→ About this exercise: Return every line of the data below word for word, including the punctuation.

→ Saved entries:
{"compound": "K2PtCl6-type Rb2ZrCl6", "method": "r2SCAN+rVV10", "number of electrons in occupied 4p states per Rb atom": 6.0, "band center ε_4p − E_VBM of occupied Rb states [eV]": -8.53, "number of electrons in occupied 4d states per Zr atom": 2.4, "number of electrons in occupied 3p states per Cl atom": 5.5, "band center ε_3p − E_VBM of occupied Cl states [eV]": -1.31}
{"compound": "RbK3As2O5", "space_group": "Cm", "method": "r²SCAN", "number of electrons in occupied 4p states per As atom": 1.9, "band center ε_4p − E_VBM of occupied As states [eV]": -3.56, "number of electrons in occupied 2p states per O atom": 5.1, "band center ε_2p − E_VBM of occupied O states [eV]": -2.41}
{"compound": "Hf4ZnC2S", "space_group": "P-6m2", "method": "r²SCAN", "number of electrons in occupied 5d states per Hf atom": 3.0, "mean energy of the filled hafnium 5d states measured from the Fermi level [eV]": -3.20, "number of electrons in occupied 3d states per Zn atom": 9.9, "mean energy of the filled zinc 3d states measured from the Fermi level [eV]": -6.77, "number of electrons in occupied 2p states per C atom": 3.4, "mean energy of the filled carbon 2p states measured from the Fermi level [eV]": -3.64}
{"compound": "EuCdB5O10", "space_group": "P21/c, #14", "method": "r²SCAN", "number of electrons in occupied 5d states per Eu atom": 1.1, "band center ε_5d − E_VBM of occupied Eu states [eV]": -3.03, "number of electrons in occupied 4f states per Eu atom": 6.2, "band center ε_4f − E_VBM of occupied Eu states [eV]": -0.92, "number of electrons in occupied 4d states per Cd atom": 9.9, "band center ε_4d − E_VBM of occupied Cd states [eV]": -5.93}
{"compound": "MgAuZn2", "space_group": "Pmmn, #59", "method": "r²SCAN", "number of electrons in occupied 5d states per Au atom": 9.8, "mean energy of the filled gold 5d states measured from the Fermi level [eV]": -5.44, "number of electrons in occupied 3d states per Zn atom": 10, "mean energy of the filled zinc 3d states measured from the Fermi level [eV]": -7.93}
{"compound": "Au3Zn2Al2", "space_group": "C2/m, #12", "method": "r²SCAN", "number of electrons in occupied 5d states per Au atom": 9.7, "mean energy of the filled gold 5d states measured from the Fermi level [eV]": -5.72, "number of electrons in occupied 3d states per Zn atom": 10, "mean energy of the filled zinc 3d states measured from the Fermi level [eV]": -7.91, "number of electrons in occupied 3p states per Al atom": 2.5, "mean energy of the filled aluminum 3p states measured from the Fermi level [eV]": -4.19}
{"compound": "LaCu2ZnAl", "space_group": "I-4m2, #119", "method": "r²SCAN", "number of electrons in occupied 5d states per La atom": 2.4, "mean energy of the filled lanthanum 5d states measured from the Fermi level [eV]": -2.19, "number of electrons in occupied 4f states per La atom": 0.2, "mean energy of the filled lanthanum 4f states measured from the Fermi level [eV]": -1.58, "number of electrons in occupied 3d states per Cu atom": 9.7, "mean energy of the filled copper 3d states measured from the Fermi level [eV]": -3.26}
{"compound": "Ba2CuTaS5", "space_group": "Cmc21, #36", "method": "r²SCAN", "number of electrons in occupied 5p states per Ba atom": 6.0, "mean energy of the filled barium 5p states measured from the Fermi level [eV]": -12.53, "number of electrons in occupied 3d states per Cu atom": 9.6, "mean energy of the filled copper 3d states measured from the Fermi level [eV]": -2.28, "number of electrons in occupied 5d states per Ta atom": 3.5, "number of electrons in occupied 3p states per S atom": 5.0}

DFT results

PtNi2 intermetallic (space group Immm) / EAM (force field) / mean atomic volume: 11.8 Å^3/atom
Within DFT-r2SCAN, Ba2Au4In2Al (space group I4/mmm) is found to have a mean net atomic charge of Ba from Bader analysis of 1.34 e, a mean net atomic charge of Au from Bader analysis of -1.14 e, a mean net atomic charge of In from Bader analysis of 0.13 e and a mean net atomic charge of Al from Bader analysis of 1.61 e.

C10H8N6 (space group P21) was studied in r2SCAN+rVV10, where its mean net atomic charge of C from Bader analysis equals 0.31 e, its mean net atomic charge of H from Bader analysis equals 0.17 e and its mean net atomic charge of N from Bader analysis equals -0.75 e.

Ca2MnAl2Si4BO16 (space group P-1, No. 2) was studied in r2SCAN+U, where its mean net atomic charge of Ca from Bader analysis equals 1.65 e, its mean net atomic charge of Mn from Bader analysis equals 1.57 e, its mean net atomic charge of Al from Bader analysis equals 2.60 e, its mean net atomic charge of Si from Bader analysis equals 3.33 e, its mean net atomic charge of B from Bader analysis equals 2.44 e and its mean net atomic charge of O from Bader analysis equals -1.61 e.

In5Ga2Sn5 (space group C2/m) was studied in DFT-r2SCAN, where its mean net atomic charge of In from Bader analysis equals 0.13 e, its mean net atomic charge of Ga from Bader analysis equals -0.11 e and its mean net atomic charge of Sn from Bader analysis equals -0.09 e.

Zr2VPdN (space group P4/mmm, No. 123) was studied in DFT-r2SCAN, where its mean net atomic charge of Zr from Bader analysis equals 1.61 e, its mean net atomic charge of V from Bader analysis equals 0.81 e, its mean net atomic charge of Pd from Bader analysis equals -2.01 e and its mean net atomic charge of N from Bader analysis equals -2.01 e.

Ca2YAgTe4 (space group P2/m, No. 10) was studied in r2SCAN+rVV10, where its mean net atomic charge of Ag from Bader analysis equals 0.31 e, its mean net atomic charge of Ca from Bader analysis equals 1.46 e, its mean net atomic charge of Y from Bader analysis equals 1.88 e and its mean net atomic charge of Te from Bader analysis equals -1.28 e.

Sc6GeTe2 (space group Pnma, No. 62) was studied in DFT-r2SCAN, where its mean net atomic charge of Sc from Bader analysis equals 0.96 e, its mean net atomic charge of Ge from Bader analysis equals -2.45 e and its mean net atomic charge of Te from Bader analysis equals -1.65 e.

TiIr5Al4 (space group P4/mmm) was studied in DFT-r2SCAN, where its mean net atomic charge of Ti from Bader analysis equals 1.57 e, its mean net atomic charge of Ir from Bader analysis equals -2.14 e and its mean net atomic charge of Al from Bader analysis equals 2.28 e.

K3TlPo2 (space group Ibam, No. 72) was studied in r2SCAN+rVV10, where its mean net atomic charge of K from Bader analysis equals 0.77 e, its mean net atomic charge of Tl from Bader analysis equals 0.19 e and its mean net atomic charge of Po from Bader analysis equals -1.25 e.

Within DFT-r2SCAN, Sc6FeSb2 (space group P-62m, No. 189) is found to have a mean net atomic charge of Sc from Bader analysis of 1.28 e, a mean net atomic charge of Fe from Bader analysis of -3.38 e and a mean net atomic charge of Sb from Bader analysis of -2.16 e.

Na3TaSeS3 (space group R3m, No. 160) was studied in r2SCAN+rVV10, where its mean net atomic charge of Na from Bader analysis equals 0.87 e, its mean net atomic charge of Ta from Bader analysis equals 1.99 e, its mean net atomic charge of Se from Bader analysis equals -1.11 e and its mean net atomic charge of S from Bader analysis equals -1.16 e.

Ca3AgSn3Bi2 (space group P-62m) was studied in r2SCAN+rVV10, where its mean net atomic charge of Ca from Bader analysis equals 1.39 e, its mean net atomic charge of Ag from Bader analysis equals -0.62 e, its mean net atomic charge of Sn from Bader analysis equals -0.40 e and its mean net atomic charge of Bi from Bader analysis equals -1.18 e.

→ Task result:
{"compound": "K2PtCl6-type Rb2ZrCl6", "method": "r2SCAN+rVV10", "number of electrons in occupied 4p states per Rb atom": 6.0, "band center ε_4p − E_VBM of occupied Rb states [eV]": -8.53, "number of electrons in occupied 4d states per Zr atom": 2.4, "number of electrons in occupied 3p states per Cl atom": 5.5, "band center ε_3p − E_VBM of occupied Cl states [eV]": -1.31}
{"compound": "RbK3As2O5", "space_group": "Cm", "method": "r²SCAN", "number of electrons in occupied 4p states per As atom": 1.9, "band center ε_4p − E_VBM of occupied As states [eV]": -3.56, "number of electrons in occupied 2p states per O atom": 5.1, "band center ε_2p − E_VBM of occupied O states [eV]": -2.41}
{"compound": "Hf4ZnC2S", "space_group": "P-6m2", "method": "r²SCAN", "number of electrons in occupied 5d states per Hf atom": 3.0, "mean energy of the filled hafnium 5d states measured from the Fermi level [eV]": -3.20, "number of electrons in occupied 3d states per Zn atom": 9.9, "mean energy of the filled zinc 3d states measured from the Fermi level [eV]": -6.77, "number of electrons in occupied 2p states per C atom": 3.4, "mean energy of the filled carbon 2p states measured from the Fermi level [eV]": -3.64}
{"compound": "EuCdB5O10", "space_group": "P21/c, #14", "method": "r²SCAN", "number of electrons in occupied 5d states per Eu atom": 1.1, "band center ε_5d − E_VBM of occupied Eu states [eV]": -3.03, "number of electrons in occupied 4f states per Eu atom": 6.2, "band center ε_4f − E_VBM of occupied Eu states [eV]": -0.92, "number of electrons in occupied 4d states per Cd atom": 9.9, "band center ε_4d − E_VBM of occupied Cd states [eV]": -5.93}
{"compound": "MgAuZn2", "space_group": "Pmmn, #59", "method": "r²SCAN", "number of electrons in occupied 5d states per Au atom": 9.8, "mean energy of the filled gold 5d states measured from the Fermi level [eV]": -5.44, "number of electrons in occupied 3d states per Zn atom": 10, "mean energy of the filled zinc 3d states measured from the Fermi level [eV]": -7.93}
{"compound": "Au3Zn2Al2", "space_group": "C2/m, #12", "method": "r²SCAN", "number of electrons in occupied 5d states per Au atom": 9.7, "mean energy of the filled gold 5d states measured from the Fermi level [eV]": -5.72, "number of electrons in occupied 3d states per Zn atom": 10, "mean energy of the filled zinc 3d states measured from the Fermi level [eV]": -7.91, "number of electrons in occupied 3p states per Al atom": 2.5, "mean energy of the filled aluminum 3p states measured from the Fermi level [eV]": -4.19}
{"compound": "LaCu2ZnAl", "space_group": "I-4m2, #119", "method": "r²SCAN", "number of electrons in occupied 5d states per La atom": 2.4, "mean energy of the filled lanthanum 5d states measured from the Fermi level [eV]": -2.19, "number of electrons in occupied 4f states per La atom": 0.2, "mean energy of the filled lanthanum 4f states measured from the Fermi level [eV]": -1.58, "number of electrons in occupied 3d states per Cu atom": 9.7, "mean energy of the filled copper 3d states measured from the Fermi level [eV]": -3.26}
{"compound": "Ba2CuTaS5", "space_group": "Cmc21, #36", "method": "r²SCAN", "number of electrons in occupied 5p states per Ba atom": 6.0, "mean energy of the filled barium 5p states measured from the Fermi level [eV]": -12.53, "number of electrons in occupied 3d states per Cu atom": 9.6, "mean energy of the filled copper 3d states measured from the Fermi level [eV]": -2.28, "number of electrons in occupied 5d states per Ta atom": 3.5, "number of electrons in occupied 3p states per S atom": 5.0}

DFT results

PtNi2 intermetallic (space group Immm) / EAM (force field) / mean atomic volume: 11.8 Å^3/atom
Within DFT-r2SCAN, Ba2Au4In2Al (space group I4/mmm) is found to have a mean net atomic charge of Ba from Bader analysis of 1.34 e, a mean net atomic charge of Au from Bader analysis of -1.14 e, a mean net atomic charge of In from Bader analysis of 0.13 e and a mean net atomic charge of Al from Bader analysis of 1.61 e.

C10H8N6 (space group P21) was studied in r2SCAN+rVV10, where its mean net atomic charge of C from Bader analysis equals 0.31 e, its mean net atomic charge of H from Bader analysis equals 0.17 e and its mean net atomic charge of N from Bader analysis equals -0.75 e.

Ca2MnAl2Si4BO16 (space group P-1, No. 2) was studied in r2SCAN+U, where its mean net atomic charge of Ca from Bader analysis equals 1.65 e, its mean net atomic charge of Mn from Bader analysis equals 1.57 e, its mean net atomic charge of Al from Bader analysis equals 2.60 e, its mean net atomic charge of Si from Bader analysis equals 3.33 e, its mean net atomic charge of B from Bader analysis equals 2.44 e and its mean net atomic charge of O from Bader analysis equals -1.61 e.

In5Ga2Sn5 (space group C2/m) was studied in DFT-r2SCAN, where its mean net atomic charge of In from Bader analysis equals 0.13 e, its mean net atomic charge of Ga from Bader analysis equals -0.11 e and its mean net atomic charge of Sn from Bader analysis equals -0.09 e.

Zr2VPdN (space group P4/mmm, No. 123) was studied in DFT-r2SCAN, where its mean net atomic charge of Zr from Bader analysis equals 1.61 e, its mean net atomic charge of V from Bader analysis equals 0.81 e, its mean net atomic charge of Pd from Bader analysis equals -2.01 e and its mean net atomic charge of N from Bader analysis equals -2.01 e.

Ca2YAgTe4 (space group P2/m, No. 10) was studied in r2SCAN+rVV10, where its mean net atomic charge of Ag from Bader analysis equals 0.31 e, its mean net atomic charge of Ca from Bader analysis equals 1.46 e, its mean net atomic charge of Y from Bader analysis equals 1.88 e and its mean net atomic charge of Te from Bader analysis equals -1.28 e.

Sc6GeTe2 (space group Pnma, No. 62) was studied in DFT-r2SCAN, where its mean net atomic charge of Sc from Bader analysis equals 0.96 e, its mean net atomic charge of Ge from Bader analysis equals -2.45 e and its mean net atomic charge of Te from Bader analysis equals -1.65 e.

TiIr5Al4 (space group P4/mmm) was studied in DFT-r2SCAN, where its mean net atomic charge of Ti from Bader analysis equals 1.57 e, its mean net atomic charge of Ir from Bader analysis equals -2.14 e and its mean net atomic charge of Al from Bader analysis equals 2.28 e.

K3TlPo2 (space group Ibam, No. 72) was studied in r2SCAN+rVV10, where its mean net atomic charge of K from Bader analysis equals 0.77 e, its mean net atomic charge of Tl from Bader analysis equals 0.19 e and its mean net atomic charge of Po from Bader analysis equals -1.25 e.

Within DFT-r2SCAN, Sc6FeSb2 (space group P-62m, No. 189) is found to have a mean net atomic charge of Sc from Bader analysis of 1.28 e, a mean net atomic charge of Fe from Bader analysis of -3.38 e and a mean net atomic charge of Sb from Bader analysis of -2.16 e.

Na3TaSeS3 (space group R3m, No. 160) was studied in r2SCAN+rVV10, where its mean net atomic charge of Na from Bader analysis equals 0.87 e, its mean net atomic charge of Ta from Bader analysis equals 1.99 e, its mean net atomic charge of Se from Bader analysis equals -1.11 e and its mean net atomic charge of S from Bader analysis equals -1.16 e.

Ca3AgSn3Bi2 (space group P-62m) was studied in r2SCAN+rVV10, where its mean net atomic charge of Ca from Bader analysis equals 1.39 e, its mean net atomic charge of Ag from Bader analysis equals -0.62 e, its mean net atomic charge of Sn from Bader analysis equals -0.40 e and its mean net atomic charge of Bi from Bader analysis equals -1.18 e.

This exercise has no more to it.